** INSTRUCTIONS TO FOLLOW **
Retrieve all lines below that have the string "trigonal".

** INPUT DATA **

- film of fcc gold(111) on orthorhombic indium oxyfluoride (011): ML-r2SCAN+rVV10 shortest distance across 2.45 Å
- film of tetragonal boron phosphate (100) on cubic barium fluoride (111): ML-r2SCAN+rVV10 shortest distance across 1.57 Å
- film of tetragonal titanium hydride (112) on cubic zinc sulfide (111)B, fit 3: ML-r2SCAN+rVV10 shortest distance across 1.94 Å
- film of orthorhombic antimony trisulfide (100) on hexagonal Sc5Ge3(0001): ML-r2SCAN+rVV10 shortest distance across 2.47 Å
- film of cubic LaCd(110) on orthorhombic dicalcium germanide (001): ML-r2SCAN+rVV10 shortest distance across 2.97 Å
- film of C15 HfMo2(111) on trigonal InSiTe3(0001): ML-r2SCAN+rVV10 shortest distance across 2.66 Å
- film of β-TeO3(01-12) on cubic strontium sulfide (100): ML-r2SCAN+rVV10 shortest distance across 2.18 Å
- film of orthorhombic Sr2In2O5(100) on cubic gallium arsenide (100), fit 2: ML-r2SCAN+rVV10 shortest distance across 1.79 Å
- film of C15 YPt2(110) on tetragonal tin dioxide (100): ML-r2SCAN+rVV10 shortest distance across 2.06 Å
- I4/mmm ZrH2(101) on Pbcn FeAl3Si2(001): ML-r2SCAN+rVV10 shortest distance across 1.87 Å
- film of trigonal germanium dioxide (10-11) on orthorhombic barium titanate (100), fit 2: ML-r2SCAN+rVV10 shortest distance across 1.77 Å
- film of silica(100) (P41212) on orthorhombic InGaN2(010) [wurtzite (10-10)], fit 2: ML-r2SCAN+rVV10 shortest distance across 1.71 Å
- P-3m1 SrMg2Bi2(0001) on R-3c Al2O3(0001): ML-r2SCAN+rVV10 shortest distance across 2.12 Å
- film of Chevrel-phase Mo3Te4(10-11) on fergusonite praseodymium niobate (110): ML-r2SCAN+rVV10 shortest distance across 2.20 Å
- film of tetragonal AlInAs2(112) [zincblende (110)] on cubic lead selenide (100): ML-r2SCAN+rVV10 shortest distance across 2.46 Å
- Pm-3m HfRu(110) on F-43m InP(110): ML-r2SCAN+rVV10 shortest distance across 2.43 Å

Properties predicted by machine learning for materials that may not exist

We ran ML-r2SCAN+rVV10 on glassy Si0.65Al0.35O0.695N0.753 (remark: a learned potential made the glass) and found that its density is 2.92 g/cm³.

We ran ML-r2SCAN on melt-quenched amorphous W47Mo41Bi12 (remark: a learned potential made the glass) and found that its density is 13.96 g/cm³.

When glassy 55Ga2O3–45CaO (mol%) is calculated with ML-r2SCAN+rVV10 (remark: a learned potential made the glass), the density is 4.48 g/cm³.

We ran ML-r2SCAN+rVV10 on glassy 61GeO2–28ZnO–11SiO2 (mol%) (remark: a learned potential made the glass) and found that its density is 4.16 g/cm³.

We ran ML-r2SCAN+rVV10 on glassy 40.9In2O3–33Ga2O3–19.1ZnO–7ZrO2 (mol%) (remark: a learned potential made the glass) and found that its density is 6.12 g/cm³.

We ran ML-r2SCAN on melt-quenched amorphous Co85B9Cr6 (remark: a learned potential made the glass) and found that its density is 8.53 g/cm³.

We ran ML-r2SCAN+rVV10 on glassy Sb10Se80Te10 (remark: a learned potential made the glass) and found that its density is 4.67 g/cm³.

We ran ML-r2SCAN+rVV10 on glassy 67.7TiO2–24.7SiO2–7.5Bi2O3 (mol%) (remark: a learned potential made the glass) and found that its density is 4.30 g/cm³.

We ran ML-r2SCAN+rVV10 on glassy 62.4ZrO2–15.6Bi2O3–22TiO2 (mol%) (remark: a learned potential made the glass) and found that its density is 6.21 g/cm³.

We ran ML-r2SCAN+rVV10 on glassy Sb19Se66Te9P6 (remark: a learned potential made the glass) and found that its density is 4.81 g/cm³.

We ran ML-r2SCAN on melt-quenched amorphous Co66Al22Si12 (remark: a learned potential made the glass) and found that its density is 6.94 g/cm³.

We ran ML-r2SCAN on melt-quenched amorphous Co63B19Zr7Al11 (remark: a learned potential made the glass) and found that its density is 7.43 g/cm³.

We ran ML-r2SCAN on melt-quenched amorphous Mo61Ta23Zr16 (remark: a learned potential made the glass) and found that its density is 10.75 g/cm³.

When glassy Bi16Se71Te13 is calculated with ML-r2SCAN+rVV10 (remark: a learned potential made the glass), the density is 5.18 g/cm³.

When glassy In66Se19Te15 is calculated with ML-r2SCAN+rVV10 (remark: a learned potential made the glass), the density is 6.15 g/cm³.

We ran ML-r2SCAN on melt-quenched amorphous Co48Y38B7Si7 (remark: a learned potential made the glass) and found that its density is 5.90 g/cm³.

** RESULT OF THIS EXERCISE **
- film of C15 HfMo2(111) on trigonal InSiTe3(0001): ML-r2SCAN+rVV10 shortest distance across 2.66 Å
- film of trigonal germanium dioxide (10-11) on orthorhombic barium titanate (100), fit 2: ML-r2SCAN+rVV10 shortest distance across 1.77 Å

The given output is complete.